**Work instructions**
Reproduce exactly the lines from the top of the records below through the line holding "Cl–Cd pair (neutral".

(Recorded data)
Crystal	System	Method	Remark	Result
S–Hf pair (neutral atoms, isolated)	lowest electronic state found, classical scattering by the repulsive part of the potential, Hf striking S at rest, by laboratory energy	scalar-relativistic r²SCAN	not checked against measurements	stopping cross section due to elastic nuclear collisions at 657 eV 682 eV Å²; stopping cross section due to elastic nuclear collisions at 1970 eV 1260 eV Å²; stopping cross section due to elastic nuclear collisions at 6567 eV 2210 eV Å²; stopping cross section due to elastic nuclear collisions at 19702 eV 3420 eV Å²
Cl–Cd pair (neutral atoms, isolated)	lowest electronic state found, classical scattering by the repulsive part of the potential, Cl striking Cd at rest, by laboratory energy	scalar-relativistic r²SCAN	not checked against measurements; the basis may hold a barely bound electron too tightly	stopping cross section due to elastic nuclear collisions at 3946 eV 915 eV Å²
B–P pair (neutral atoms, isolated)	lowest electronic state found, classical scattering by the repulsive part of the potential, B striking P at rest, by laboratory energy	scalar-relativistic r²SCAN	not checked against measurements	stopping cross section due to elastic nuclear collisions at 135 eV 91.6 eV Å²; stopping cross section due to elastic nuclear collisions at 405 eV 133 eV Å²; stopping cross section due to elastic nuclear collisions at 1349 eV 180 eV Å²; stopping cross section due to elastic nuclear collisions at 4047 eV 189 eV Å²
N–Br pair (neutral atoms, isolated)	lowest electronic state found, classical scattering by the repulsive part of the potential, N striking Br at rest, by laboratory energy	scalar-relativistic r²SCAN	not checked against measurements	stopping cross section due to elastic nuclear collisions at 118 eV 75.1 eV Å²; stopping cross section due to elastic nuclear collisions at 353 eV 131 eV Å²; stopping cross section due to elastic nuclear collisions at 1175 eV 200 eV Å²; stopping cross section due to elastic nuclear collisions at 3526 eV 261 eV Å²
Mg–Br pair (neutral atoms, isolated)	lowest electronic state found, classical scattering by the repulsive part of the potential, Mg striking Br at rest, by laboratory energy	scalar-relativistic r²SCAN	not checked against measurements; the basis may hold a barely bound electron too tightly	stopping cross section due to elastic nuclear collisions at 391 eV 262 eV Å²; stopping cross section due to elastic nuclear collisions at 1304 eV 435 eV Å²; stopping cross section due to elastic nuclear collisions at 3913 eV 592 eV Å²
an isolated pair of neutral Co and Bi atoms	lowest electronic state found, classical scattering by the repulsive part of the potential, Bi striking Co at rest, by laboratory energy	scalar-relativistic r²SCAN	not checked against measurements	stopping cross section due to elastic nuclear collisions at 455 eV 742 eV Å²; stopping cross section due to elastic nuclear collisions at 1364 eV 1430 eV Å²; stopping cross section due to elastic nuclear collisions at 4546 eV 2650 eV Å²; stopping cross section due to elastic nuclear collisions at 13638 eV 4400 eV Å²
Ag–Te pair (neutral atoms, isolated)	lowest electronic state found, classical scattering by the repulsive part of the potential, Te striking Ag at rest, by laboratory energy	scalar-relativistic r²SCAN	not checked against measurements	stopping cross section due to elastic nuclear collisions at 218 eV 582 eV Å²; stopping cross section due to elastic nuclear collisions at 655 eV 1160 eV Å²; stopping cross section due to elastic nuclear collisions at 2183 eV 2180 eV Å²; stopping cross section due to elastic nuclear collisions at 6549 eV 3550 eV Å²
an isolated pair of neutral Fe and Nb atoms	lowest electronic state found, classical scattering by the repulsive part of the potential, Fe striking Nb at rest, by laboratory energy	scalar-relativistic r²SCAN	not checked against measurements	stopping cross section due to elastic nuclear collisions at 160 eV 263 eV Å²; stopping cross section due to elastic nuclear collisions at 480 eV 520 eV Å²; stopping cross section due to elastic nuclear collisions at 1601 eV 1010 eV Å²; stopping cross section due to elastic nuclear collisions at 4803 eV 1590 eV Å²
Lu–Tl pair (neutral atoms, isolated)	lowest electronic state found, classical scattering by the repulsive part of the potential, Lu striking Tl at rest, by laboratory energy	scalar-relativistic r²SCAN	not checked against measurements	stopping cross section due to elastic nuclear collisions at 186 eV 533 eV Å²; stopping cross section due to elastic nuclear collisions at 557 eV 1040 eV Å²; stopping cross section due to elastic nuclear collisions at 1856 eV 2050 eV Å²; stopping cross section due to elastic nuclear collisions at 5568 eV 3600 eV Å²
an isolated pair of neutral He and Mn atoms	lowest electronic state found, classical scattering by the repulsive part of the potential, Mn striking He at rest, by laboratory energy	scalar-relativistic r²SCAN	not checked against measurements	stopping cross section due to elastic nuclear collisions at 1473 eV 223 eV Å²; stopping cross section due to elastic nuclear collisions at 4418 eV 315 eV Å²; stopping cross section due to elastic nuclear collisions at 14726 eV 411 eV Å²; stopping cross section due to elastic nuclear collisions at 44177 eV 415 eV Å²
Ga–Te pair (neutral atoms, isolated)	lowest electronic state found, classical scattering by the repulsive part of the potential, Ga striking Te at rest, by laboratory energy	scalar-relativistic r²SCAN	not checked against measurements	stopping cross section due to elastic nuclear collisions at 155 eV 321 eV Å²; stopping cross section due to elastic nuclear collisions at 464 eV 618 eV Å²; stopping cross section due to elastic nuclear collisions at 1546 eV 1160 eV Å²; stopping cross section due to elastic nuclear collisions at 4639 eV 1820 eV Å²
Nb–Hg pair (neutral atoms, isolated)	lowest electronic state found, classical scattering by the repulsive part of the potential, Nb striking Hg at rest, by laboratory energy	scalar-relativistic r²SCAN	not checked against measurements	stopping cross section due to elastic nuclear collisions at 146 eV 344 eV Å²; stopping cross section due to elastic nuclear collisions at 439 eV 665 eV Å²; stopping cross section due to elastic nuclear collisions at 1463 eV 1290 eV Å²; stopping cross section due to elastic nuclear collisions at 4389 eV 2150 eV Å²
B–S pair (neutral atoms, isolated)	lowest electronic state found, classical scattering by the repulsive part of the potential, S striking B at rest, by laboratory energy	scalar-relativistic r²SCAN	not checked against measurements	stopping cross section due to elastic nuclear collisions at 397 eV 280 eV Å²; stopping cross section due to elastic nuclear collisions at 1190 eV 406 eV Å²; stopping cross section due to elastic nuclear collisions at 3966 eV 544 eV Å²; stopping cross section due to elastic nuclear collisions at 11897 eV 581 eV Å²
an isolated pair of neutral As and Lu atoms	lowest electronic state found, classical scattering by the repulsive part of the potential, As striking Lu at rest, by laboratory energy	scalar-relativistic r²SCAN	not checked against measurements	stopping cross section due to elastic nuclear collisions at 143 eV 278 eV Å²; stopping cross section due to elastic nuclear collisions at 428 eV 532 eV Å²; stopping cross section due to elastic nuclear collisions at 1428 eV 1000 eV Å²; stopping cross section due to elastic nuclear collisions at 4285 eV 1680 eV Å²
Mg–I pair (neutral atoms, isolated)	lowest electronic state found, classical scattering by the repulsive part of the potential, Mg striking I at rest, by laboratory energy	scalar-relativistic r²SCAN	not checked against measurements	stopping cross section due to elastic nuclear collisions at 119 eV 128 eV Å²; stopping cross section due to elastic nuclear collisions at 357 eV 225 eV Å²; stopping cross section due to elastic nuclear collisions at 1192 eV 378 eV Å²; stopping cross section due to elastic nuclear collisions at 3575 eV 531 eV Å²
Zn–Tl pair (neutral atoms, isolated)	lowest electronic state found, classical scattering by the repulsive part of the potential, Tl striking Zn at rest, by laboratory energy	scalar-relativistic r²SCAN	not checked against measurements	stopping cross section due to elastic nuclear collisions at 413 eV 727 eV Å²; stopping cross section due to elastic nuclear collisions at 1238 eV 1410 eV Å²; stopping cross section due to elastic nuclear collisions at 4126 eV 2630 eV Å²; stopping cross section due to elastic nuclear collisions at 12378 eV 4390 eV Å²
Ar–Mo pair (neutral atoms, isolated)	lowest electronic state found, classical scattering by the repulsive part of the potential, Mo striking Ar at rest, by laboratory energy	scalar-relativistic r²SCAN	not checked against measurements	stopping cross section due to elastic nuclear collisions at 340 eV 578 eV Å²; stopping cross section due to elastic nuclear collisions at 1021 eV 1040 eV Å²; stopping cross section due to elastic nuclear collisions at 3402 eV 1780 eV Å²; stopping cross section due to elastic nuclear collisions at 10206 eV 2570 eV Å²
F–Cu pair (neutral atoms, isolated)	lowest electronic state found, classical scattering by the repulsive part of the potential, Cu striking F at rest, by laboratory energy	scalar-relativistic r²SCAN	not checked against measurements	stopping cross section due to elastic nuclear collisions at 434 eV 353 eV Å²; stopping cross section due to elastic nuclear collisions at 1303 eV 611 eV Å²; stopping cross section due to elastic nuclear collisions at 4345 eV 992 eV Å²; stopping cross section due to elastic nuclear collisions at 13034 eV 1370 eV Å²
Li–Cr pair (neutral atoms, isolated)	lowest electronic state found, classical scattering by the repulsive part of the potential, Li striking Cr at rest, by laboratory energy	scalar-relativistic r²SCAN	not checked against measurements	stopping cross section due to elastic nuclear collisions at 113 eV 36.2 eV Å²; stopping cross section due to elastic nuclear collisions at 340 eV 52.5 eV Å²; stopping cross section due to elastic nuclear collisions at 1133 eV 70.0 eV Å²; stopping cross section due to elastic nuclear collisions at 3400 eV 76.8 eV Å²
N–Ni pair (neutral atoms, isolated)	lowest electronic state found, classical scattering by the repulsive part of the potential, N striking Ni at rest, by laboratory energy	scalar-relativistic r²SCAN	not checked against measurements	stopping cross section due to elastic nuclear collisions at 124 eV 72.6 eV Å²; stopping cross section due to elastic nuclear collisions at 372 eV 128 eV Å²; stopping cross section due to elastic nuclear collisions at 1239 eV 215 eV Å²; stopping cross section due to elastic nuclear collisions at 3716 eV 274 eV Å²
Rb–Xe pair (neutral atoms, isolated)	lowest electronic state found, classical scattering by the repulsive part of the potential, Xe striking Rb at rest, by laboratory energy	scalar-relativistic r²SCAN	not checked against measurements	stopping cross section due to elastic nuclear collisions at 254 eV 751 eV Å²; stopping cross section due to elastic nuclear collisions at 761 eV 1310 eV Å²; stopping cross section due to elastic nuclear collisions at 2536 eV 2290 eV Å²; stopping cross section due to elastic nuclear collisions at 7609 eV 3600 eV Å²
an isolated pair of neutral O and Ni atoms	lowest electronic state found, classical scattering by the repulsive part of the potential, O striking Ni at rest, by laboratory energy	scalar-relativistic r²SCAN	not checked against measurements	stopping cross section due to elastic nuclear collisions at 127 eV 87.3 eV Å²; stopping cross section due to elastic nuclear collisions at 382 eV 152 eV Å²; stopping cross section due to elastic nuclear collisions at 1273 eV 255 eV Å²; stopping cross section due to elastic nuclear collisions at 3818 eV 339 eV Å²
Y–Os pair (neutral atoms, isolated)	lowest electronic state found, classical scattering by the repulsive part of the potential, Os striking Y at rest, by laboratory energy	scalar-relativistic r²SCAN	not checked against measurements	stopping cross section due to elastic nuclear collisions at 314 eV 650 eV Å²; stopping cross section due to elastic nuclear collisions at 942 eV 1320 eV Å²; stopping cross section due to elastic nuclear collisions at 3140 eV 2590 eV Å²; stopping cross section due to elastic nuclear collisions at 9419 eV 4320 eV Å²
Mg–Sb pair (neutral atoms, isolated)	lowest electronic state found, classical scattering by the repulsive part of the potential, Mg striking Sb at rest, by laboratory energy	scalar-relativistic r²SCAN	not checked against measurements	stopping cross section due to elastic nuclear collisions at 120 eV 126 eV Å²; stopping cross section due to elastic nuclear collisions at 360 eV 227 eV Å²; stopping cross section due to elastic nuclear collisions at 1200 eV 379 eV Å²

**Exercise solution**
Crystal	System	Method	Remark	Result
S–Hf pair (neutral atoms, isolated)	lowest electronic state found, classical scattering by the repulsive part of the potential, Hf striking S at rest, by laboratory energy	scalar-relativistic r²SCAN	not checked against measurements	stopping cross section due to elastic nuclear collisions at 657 eV 682 eV Å²; stopping cross section due to elastic nuclear collisions at 1970 eV 1260 eV Å²; stopping cross section due to elastic nuclear collisions at 6567 eV 2210 eV Å²; stopping cross section due to elastic nuclear collisions at 19702 eV 3420 eV Å²
Cl–Cd pair (neutral atoms, isolated)	lowest electronic state found, classical scattering by the repulsive part of the potential, Cl striking Cd at rest, by laboratory energy	scalar-relativistic r²SCAN	not checked against measurements; the basis may hold a barely bound electron too tightly	stopping cross section due to elastic nuclear collisions at 3946 eV 915 eV Å²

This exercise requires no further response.